What the task asks » What is needed here is an exact repetition of the records below, beginning at the line that has "Ni 1.99 Å |" and stopping after the line that has "formula unit |".

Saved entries
━━━━━━━━

Simulation summary

| Formula | Symmetry | System | Functional | Remark | Result |
|---|---|---|---|---|---|
| baddeleyite-type hafnium oxide | - | $\mathrm{H_{i}}$–$\mathrm{v_{O}}$ complex, charge -1, at a 4-fold site of O, C1 symmetry, local vibrational mode: the 2nd highest of 3 | PBEsol at r2SCAN's lattice | - | ω$_{harm}$ 1144 1/cm |
| amorphous In-Ga-Zn oxide (In:Ga:Zn = 5:1:6) | - | Zn atom (bonded to 4 O at 1.94 to 2.02 Å) (the lower in coupling of 2 such), defect-free, quenched sample 2 | HSE06 on r2SCAN geometries | such values missed their lab check; a learned potential made the glass | C_Q(⁶⁷Zn) -20.2 MHz |
| aluminum nitride | - | $\mathrm{O_{N}}$ center, q = -1, O displaced from the lattice site, without electron-phonon scattering, isotropic average | r2SCAN + T-matrix and Boltzmann transport | this method missed its lab check on dopants that give free carriers; the defect's scattering is probably a little low | defect density threshold for 10% suppression of κ$_{ph}$ at T = 300 K 2.9e+18 per cm³; defect density threshold for 50% suppression of κ$_{ph}$ at T = 300 K 4.5e+19 per cm³ |
| non-crystalline InGaZnO$_4$ | - | O atom (bonded to 2 In, 1 Ga and 1 Zn at 1.89 to 2.30 Å), defect-free quenched configuration #1 | r2SCAN with semicore states | such values missed their lab check; a learned potential made the glass | C_Q (e²qQ/h) of ¹⁷O -2.78 MHz |
| hydroxylated α-Al2O3(0001), with 15.3 bridging OH per nm² | - | reaction O-H* + AlMe2(OiPr) → O-AlMe2* + iPrOH (first ligand exchange), calculated in a cell of 1.37 square nanometers | r2SCAN+rVV10 | not checked against measurements | reactant E$_{ad}$ (negative for exothermic adsorption) -2.27 eV; reaction energy from separated reactants to separated products -0.65 eV; reaction energy from separated reactants to separated products at the most favorable site found -1.10 eV; energy of reaction with all products still adsorbed, relative to the isolated reactants -2.06 eV; energy required to desorb the gaseous product 1.41 eV |
| Al$_6$Re | Cmcm | $\mathrm{v_{Al}}$ center | r2SCAN | not checked against measurements | ΔV$_m$ along a -1.2 Å³; attempt frequency for hops along the a axis (Vineyard theory) 3.5 THz; absolute value of the saddle-point imaginary phonon frequency for diffusion along a 2.4 THz |
| 2H-MoS2 | P63/mmc | O on S's site next to P on S's site, 2H polytype, at the measured lattice, charge -1, atom: O with 3 Mo at 2.06 Å, part of the defect | r2SCAN ΔSCF | such values missed their lab check | ΔE$_B$(O 1s) relative to O_S (q = 0) -0.48 eV; initial-state component of the O 1s XPS chemical shift, referenced to oxygen substituting for sulfur in the 0 charge state -0.48 eV; final-state component of the O 1s CLS (vs. O_S with q = 0) 0.00 eV |
| the aqueous equilibrium [WOF6]²⁻ + HF ⇌ [WF7(OH)]²⁻ | - | - | PBE0-D3(BJ)/SMD//B3LYP-D4 with 12 explicit outer waters | not checked against measurements, and ωB97M-V/SMD's mean absolute error on binding constants is 1.8 log units | decimal logarithm of the equilibrium constant K at 25 °C -16.1 |
| alpha-quartz silica | P3$_2$21 | $\mathrm{N_{O}}$–$\mathrm{Mg_{Si}}$ complex, charge 0, spin 1/2, about C1 symmetry, nucleus: O with 1 Si at 1.56 Å and 1 Mg at 1.85 Å, 2.85 Å from the atom with the most spin | PBEsol on HSE06 geometries | - | isotropic ¹⁷O HFCC -2.52 MHz; anisotropic ¹⁷O hyperfine coupling constant b (A∥ = a + 2b) -4.95 MHz; e²qQ/h for ¹⁷O -2.12 MHz; net spin within the atom's Voronoi cell 0.030 electrons |
| S diffusion along the Σ9 (221)[1$\bar{1}$0] STGB in fcc Ag | - | - | PBEsol | the same calculation in r2SCAN missed its lab check | activation energy for diffusion along [1$\bar{1}$0] (including any defect formation energy) 0.59 eV; activation energy for diffusion along [11$\bar{4}$] (including any defect formation energy) 1.03 eV |
| the aqueous cleavage of the In-P bond of In(OH)2(H2O)-PH2 (a cluster model of InP) by H2SO4 | - | 3 further explicit waters, etchant at 1 mol/L, its parts already together, a path on which the metal first binds the new group | r2SCAN-D4/SMD//B3LYP-D4 | this method missed its lab check; the metal has fewer neighbors than in many solids, so may react far more easily than its film; the metal may hold too few waters; ωB97M-V's barriers on metals are below measured ones | overall free-energy barrier ΔG‡ (25 °C, largest climb from the reactants or any earlier minimum) 68.6 kJ/mol; log10 of the reaction rate per bond in 1/s from the Eyring equation at 25 °C with the preassociated etchant complex at 1 M 0.8 |
| heterogeneous reaction MoBr$_4$(gas) + 2 H$_2$(gas) → Mo(solid) + 4 HBr(gas) | - | - | ωB97M-V with measured sublimation enthalpies | this method missed its lab check | ΔH(298 K) of reaction -0.33 eV |
| freestanding (100)-oriented antipolar Pbca ZrO$_2$ thin film with a thickness of 6 cation layers | - | orientation given for a 10.1 × 5.3 × 5.1 Å bulk cell, each surface with 2 NH in place of 2 O per 27 Å² | HSE06 on r2SCAN+rVV10 geometries | not checked against measurements; sensitive to the arrangement of H; the k-mesh can miss a band edge | electron affinity from the bulk CBM, averaged over both surfaces 1.50 eV |
| CH$_2$ adsorbate on a clean NiAl(110) substrate | - | molecular adsorption, coverage 1.08 nm⁻² | RPBE | - | shortest interfacial C-Ni bond, adsorbate C to substrate Ni 1.99 Å |
| AlN in the flat-layer P6_3/mmc-type hexagonal structure (planarity imposed), with Zn on 8.33% and V on 4.17% of cation sites | - | zero pressure, one Al$_{42}$Zn$_4$V$_2$N$_{48}$ SQS | r2SCAN+rVV10 | not checked against measurements | energy referenced to the wurtzite polymorph 212.7 meV per formula unit |
| O vacancy with added F near the amorphous SiO$_2$/amorphous InGaZnO$_4$ interface (model 2) | - | d$_{int}$ = 1.7 Å (in a-SiO$_2$, from interface #1) | HSE06 | one site in one model; includes a wider rearrangement of the stack; a nearby site is lower; a lower state of another sort isn't counted; not checked against measurements | fluorine binding energy (positive when bound, relative to the free atom) for E$_F$ at the top of the valence band of amorphous InGaZnO$_4$ 3.95 eV; fluorine binding energy (positive when bound, relative to the free atom) for a midgap Fermi level in amorphous InGaZnO$_4$ 5.26 eV |
| ion-pair production in the gas phase (e + RuCl(CO)$_3$ → Ru(CO)$_3$⁺ + Cl⁻ + e) | - | - | PBE0-D3(BJ)//ωB97X-D3(BJ) | not checked against measurements | thermodynamic energy threshold E$_{thr}$ at 0 K 7.46 eV |
| Si2=N• dangling bond near the Si$_2$N$_2$O/Si(001) interface | - | 4.6 Å into the amorphous Si2N2O from interface 1, total charge 0, reaction: N• + H2 → N-H + H | r2SCAN | one path at one site in one model; not checked against measurements | reverse reaction barrier 0.43 eV |
| clean In$_2$O$_3$(111), bixbyite (D5_3) structure | - | ligand transfer O* + SOCl2 → O-SOCl* + Cl*, which hands Cl to a top In atom (originally bonded to 5 O), simulation cell with a 1.78 nm² cross-section parallel to the surface | r2SCAN+rVV10 | - | TS Bader partial charge on the reacting In atom 1.93 e; TS Bader partial charge on the reacting O atom -1.13 e; TS Bader partial charge on the reacting S atom 1.84 e; TS Bader partial charge on the reacting Cl atom -0.56 e |
| dinickel silicide | Pnma | F at a vacancy trap on the Ni sublattice, the lowest of the inequivalent Ni sites, F next to 1 Si, including the vacancy's formation, F taken from HF with release of H2, removed Ni referred to the pure element | r2SCAN+rVV10 on rescaled r2SCAN geometries | not checked against measurements | solution energy without ZPE correction 3.08 eV; ΔE$_{sol}$ (with r2SCAN ZPE correction) 3.02 eV |
| zinc-blende GeSi | F$\bar{4}$3m | $\mathrm{H_{i}}$–$\mathrm{v_{Si}}$ complex, an ordered alloy, charge 0, spin 1/2, about Cs symmetry, nucleus: Si with 4 Ge at 2.40 to 2.41 Å, 2.4 Å from the atom with the most spin, mean of 2 alike | PBEsol on HSE06 geometries | the isotropic part lacks core polarization | A$_{iso}$(²⁹Si) -7.99 MHz; anisotropic ²⁹Si hyperfine constant b (A∥ = a + 2b) -3.46 MHz |
| magnesium aluminate spinel | - | $\mathrm{Cu_{Mg}}$ center | r2SCAN | the spin is unsure | unpaired electron number in the q = +2 state 3; unpaired electron number in the q = +1 state 2; unpaired electron number in the q = 0 state 1; unpaired electron number in the q = -1 state 0.0; on-site magnetic moment of Cu in the +2 charge state, integrated over the PAW sphere 1.00 μ_B; on-site magnetic moment of Cu in the +1 charge state, integrated over the PAW sphere 0.94 μ_B |
| glassy Al$_2$SiO$_5$ | - | reaction Si-O + NH3 → Si-NH2 + H-O of one molecule with one Si-O bond, for cleavage of one 1.6 Å bond chosen for its low final-state energy, with attack on Si bound to 4 O and the leaving O bridging 1 Si and 1 Al at 156° | r2SCAN on r2SCAN+rVV10 geometries | barely checked against measurements; a learned potential made the glass; other bonds change too; probably about 0.2 eV too low, to judge by coupled cluster on molecules; the search is unsure in glasses with a metal; the highest of 3 saddles; a higher saddle may lie on the way | transition state energy E$_{TS}$ (referenced to the free gas and pristine glass) 1.29 eV |
| gas-phase dissociative electron attachment e⁻ + Sn(nBu)Cl2 → SnCl2⁻ + nBu | - | - | ωB97M-V//ωB97X-D3(BJ) | not checked against measurements | thermodynamic energy threshold E$_{thr}$ at 0 K -0.68 eV |
| gallium arsenide | - | $\mathrm{Hf_{Ga}}$ center, defect charge +1, concentration 1e20 cm⁻³, carrier-phonon scattering not included | PBEsol (partly with r2SCAN force constants) + T-matrix and Boltzmann transport | the same calculation in r2SCAN missed its lab check on dopants that give free carriers; from a small supercell, whose images affect the defect strongly | lattice thermal conductivity κ$_L$ at 300 K in the mass-only approximation for defect scattering 23.4 W/mK |
| an isolated pair of neutral F and Cs atoms | - | lowest electronic state found, relative to the separate atoms | scalar-relativistic CCSD(T) | not checked against measurements | E$_{int}$ at R = 0.2 Å 8869.3 eV; E$_{int}$ at R = 0.25 Å 5462.8 eV; E$_{int}$ at R = 0.3 Å 3618.8 eV; E$_{int}$ at R = 0.35 Å 2526.3 eV; E$_{int}$ at R = 0.4 Å 1804.3 eV; E$_{int}$ at R = 0.45 Å 1305.5 eV |
| CHClI + Cl channel of gas-phase CHCl$_2$I dissociation | - | - | r2SCAN-D4//ωB97X-D3(BJ) | not checked against measurements | dissociation energy at 0 K 2.96 eV |
| elementary step AlH(hfac)* → hfac* + AlH* over Ir(111) | - | hfac: hexafluoroacetylacetonate | RPBE//rev-vdW-DF2 | a bond is so stretched that an adsorbate may be little more than its pieces | forward activation barrier from the adsorbed reactant 1.76 eV |
| a shorted capacitor of tetragonal (P4mm) BaTiO3 (001) between Pt(001) electrodes | - | 25 cation planes thick, ending in TiO2, fcc Pt strained to fit the film, abrupt single-domain model | RPBE on r2SCAN+rVV10 geometries | the same calculation in HSE06 missed its lab check; carriers spilled into the film in r2SCAN+rVV10, so barriers and fields reflect a pinned band edge, not the interface | n-type SBH (polarization away from the interface) 0.29 eV; electron Schottky barrier height with polarization pointing toward the interface -0.23 eV; hole Schottky barrier height with polarization pointing away from the interface 1.61 eV; hole SBH at the interface on the head side of the polarization vector 2.13 eV |
| cleavage of hydrogen from surface-bound RuH(PF$_3$)$_3$, with Ru(PF$_3$)$_3$ and H both staying adsorbed, on RuAl(100) terminated by aluminum | - | - | harmonic transition-state theory on RPBE//rev-vdW-DF2 | - | log10(k$_f$/s⁻¹) at 200 °C 6.9; log10(k$_f$/s⁻¹) at 300 °C 8.1; log10(k$_f$/s⁻¹) at 400 °C 8.9; 300 °C reverse rate constant per site at unit coverages, log10(k/s⁻¹) 2.6 |
| tantalum nitride | P$\bar{6}$m2 | WC-type phase, hydrostatically compressed to 8 GPa, then sheared along [1$\bar{1}$00] on (0001), other stresses kept at their preload values, stress and strain measured from the preloaded state | PBEsol | not checked against measurements | τ$_{ideal}$ (true shear stress, first peak) 31.4 GPa; engineering shear strain γ$_m$ corresponding to the stress maximum 15.7 % |
| clean Si0.25Ge0.75(001)-2×1 | - | band of the bend of SiH bonded to two Cl and Si (the higher in wavenumber of 2 such; one mode per cell) at the reacting site after the step SiH2Cl2(g) → SiHCl2* + H* (at the two atoms of one dimer (bare Si and bare Si)), cell covering 2.5 square nanometres | r2SCAN+rVV10 | the product may have lower forms | harmonic vibrational wavenumber ν̃ 779 1/cm |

━━━━━━━━

Expected output »
| CH$_2$ adsorbate on a clean NiAl(110) substrate | - | molecular adsorption, coverage 1.08 nm⁻² | RPBE | - | shortest interfacial C-Ni bond, adsorbate C to substrate Ni 1.99 Å |
| AlN in the flat-layer P6_3/mmc-type hexagonal structure (planarity imposed), with Zn on 8.33% and V on 4.17% of cation sites | - | zero pressure, one Al$_{42}$Zn$_4$V$_2$N$_{48}$ SQS | r2SCAN+rVV10 | not checked against measurements | energy referenced to the wurtzite polymorph 212.7 meV per formula unit |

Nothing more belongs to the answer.